**Work task**
Which lines of the data contain the string "isotope"? Show each of them.

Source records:
■ ■ ■ ■ ■

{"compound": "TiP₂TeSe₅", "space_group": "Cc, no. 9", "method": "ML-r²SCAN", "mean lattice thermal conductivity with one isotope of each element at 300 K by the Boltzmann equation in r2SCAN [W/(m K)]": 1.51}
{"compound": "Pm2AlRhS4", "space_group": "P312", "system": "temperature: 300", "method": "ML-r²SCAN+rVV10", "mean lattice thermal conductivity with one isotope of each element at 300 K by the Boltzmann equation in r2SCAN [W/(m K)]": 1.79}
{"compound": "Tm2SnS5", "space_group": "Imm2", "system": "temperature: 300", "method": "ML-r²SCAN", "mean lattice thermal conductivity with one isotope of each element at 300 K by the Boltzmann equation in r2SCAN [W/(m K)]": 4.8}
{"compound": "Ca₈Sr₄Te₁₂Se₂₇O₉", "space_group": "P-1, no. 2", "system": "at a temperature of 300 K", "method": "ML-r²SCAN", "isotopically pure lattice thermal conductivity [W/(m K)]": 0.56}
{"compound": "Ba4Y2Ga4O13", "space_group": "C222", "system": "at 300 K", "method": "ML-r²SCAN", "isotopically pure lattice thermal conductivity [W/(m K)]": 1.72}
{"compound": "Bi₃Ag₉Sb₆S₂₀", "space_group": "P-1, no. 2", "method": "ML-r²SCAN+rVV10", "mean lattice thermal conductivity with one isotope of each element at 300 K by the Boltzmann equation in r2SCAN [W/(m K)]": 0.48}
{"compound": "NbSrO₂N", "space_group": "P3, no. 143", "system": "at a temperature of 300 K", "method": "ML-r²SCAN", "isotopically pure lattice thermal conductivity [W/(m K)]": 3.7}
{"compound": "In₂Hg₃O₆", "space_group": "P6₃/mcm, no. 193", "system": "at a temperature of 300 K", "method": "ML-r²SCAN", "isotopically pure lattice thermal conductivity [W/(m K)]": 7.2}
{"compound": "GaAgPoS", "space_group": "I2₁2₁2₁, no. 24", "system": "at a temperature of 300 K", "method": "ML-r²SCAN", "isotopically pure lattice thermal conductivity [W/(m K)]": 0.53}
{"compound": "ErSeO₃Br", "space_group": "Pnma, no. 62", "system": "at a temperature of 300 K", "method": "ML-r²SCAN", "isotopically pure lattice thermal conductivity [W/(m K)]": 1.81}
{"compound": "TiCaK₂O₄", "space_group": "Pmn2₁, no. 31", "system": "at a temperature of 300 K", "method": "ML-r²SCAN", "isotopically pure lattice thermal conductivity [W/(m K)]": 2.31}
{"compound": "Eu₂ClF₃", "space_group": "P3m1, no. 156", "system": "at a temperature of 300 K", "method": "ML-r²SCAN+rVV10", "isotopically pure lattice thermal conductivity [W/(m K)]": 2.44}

■ ■ ■ ■ ■

**Your response**
{"compound": "TiP₂TeSe₅", "space_group": "Cc, no. 9", "method": "ML-r²SCAN", "mean lattice thermal conductivity with one isotope of each element at 300 K by the Boltzmann equation in r2SCAN [W/(m K)]": 1.51}
{"compound": "Pm2AlRhS4", "space_group": "P312", "system": "temperature: 300", "method": "ML-r²SCAN+rVV10", "mean lattice thermal conductivity with one isotope of each element at 300 K by the Boltzmann equation in r2SCAN [W/(m K)]": 1.79}
{"compound": "Tm2SnS5", "space_group": "Imm2", "system": "temperature: 300", "method": "ML-r²SCAN", "mean lattice thermal conductivity with one isotope of each element at 300 K by the Boltzmann equation in r2SCAN [W/(m K)]": 4.8}
{"compound": "Bi₃Ag₉Sb₆S₂₀", "space_group": "P-1, no. 2", "method": "ML-r²SCAN+rVV10", "mean lattice thermal conductivity with one isotope of each element at 300 K by the Boltzmann equation in r2SCAN [W/(m K)]": 0.48}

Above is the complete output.